▸ Your instructions
Report back every line in the data that includes the string "uniaxially".

(Stored data)
---------------

Simulation summary

When Ta (Pm-3n) is calculated with AM05, the DOS within ~0.2 eV of EF is 0.970 states/eV per atom.
We ran rev-vdW-DF2 on rhombohedral Bi3Se4 (R-3m, no. 166) (under uniaxial strain of +1% in the [0001] direction) and found that its DOS within ~0.2 eV of EF is 0.423 states/eV per atom, its energy relative to the unstrained structure is 0.194 meV/atom and its σ (uniaxial, tension positive) is 0.200 GPa.
When tetragonal FeSc4 (I4/m, no. 87) (uniaxially strained by +3% along [001], zero transverse strain) is calculated with PBEsol, the DOS within ~0.2 eV of EF is 1.095 states/eV per atom, the energy relative to the unstrained structure is 8.142 meV/atom and the σ (uniaxial, tension positive) is 4.207 GPa.
When trigonal AgOsTaO6 (P312, no. 149) is calculated with LDA, the DOS within ~0.2 eV of EF is 0.596 states/eV per atom, the spin polarization ratio near the Fermi energy is 4.91 % and the highest spin moment of any atom is 0.671 μB.
We ran r²SCAN on tetragonal Sn2LiLu (P4/nmm, no. 129) (keeping the LuZnSn2 lattice) and found that its DOS within ~0.2 eV of EF is 0.481 states/eV per atom.
We ran r²SCAN on cubic Ga4Ir3Ni (Im-3m, no. 229) and found that its DOS within ~0.2 eV of EF is 0.519 states/eV per atom.
When trigonal Al4AuCo3 (P3m1, no. 156) is calculated with r²SCAN+rVV10, the DOS within ~0.2 eV of EF is 0.477 states/eV per atom, the spin polarization ratio near the Fermi energy is -37.15 %, the isotropic shear modulus μ (Hill approximation) is 40.64 GPa, the aggregate Young's modulus Y (VRH) is 110.8 GPa, the elastic stiffness coefficient c11 is 183.3 GPa and the elastic stiffness coefficient c12 is 135.3 GPa.
When monoclinic Ag6Au2Ti (C2/m, no. 12) is calculated with optPBE-vdW, the DOS within ~0.2 eV of EF is 0.480 states/eV per atom.
We ran revTPSS on Nb3MoRu2 (P4/mmm) (+2% biaxial strain in the (001) plane, other dimensions held) and found that its DOS within ~0.2 eV of EF is 0.822 states/eV per atom.
We ran r²SCAN on monoclinic CrMo5 (C2/m, no. 12) (uniaxially strained by +1% along [010], zero transverse strain) and found that its DOS within ~0.2 eV of EF is 0.585 states/eV per atom, its energy relative to the unstrained structure is 2.086 meV/atom and its σ (uniaxial, tension positive) is 4.738 GPa.
When hexagonal InCoSc3 (P6_3/mmc, no. 194) (under uniaxial strain of -2.4% in the [1-100] direction) is calculated with WC, the DOS within ~0.2 eV of EF is 0.962 states/eV per atom.
When B2 IrAl (Pm-3m) is calculated with r²SCAN+rVV10, the DOS within ~0.2 eV of EF is 0.251 states/eV per atom.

---------------

▸ Completed exercise
When tetragonal FeSc4 (I4/m, no. 87) (uniaxially strained by +3% along [001], zero transverse strain) is calculated with PBEsol, the DOS within ~0.2 eV of EF is 1.095 states/eV per atom, the energy relative to the unstrained structure is 8.142 meV/atom and the σ (uniaxial, tension positive) is 4.207 GPa.
We ran r²SCAN on monoclinic CrMo5 (C2/m, no. 12) (uniaxially strained by +1% along [010], zero transverse strain) and found that its DOS within ~0.2 eV of EF is 0.585 states/eV per atom, its energy relative to the unstrained structure is 2.086 meV/atom and its σ (uniaxial, tension positive) is 4.738 GPa.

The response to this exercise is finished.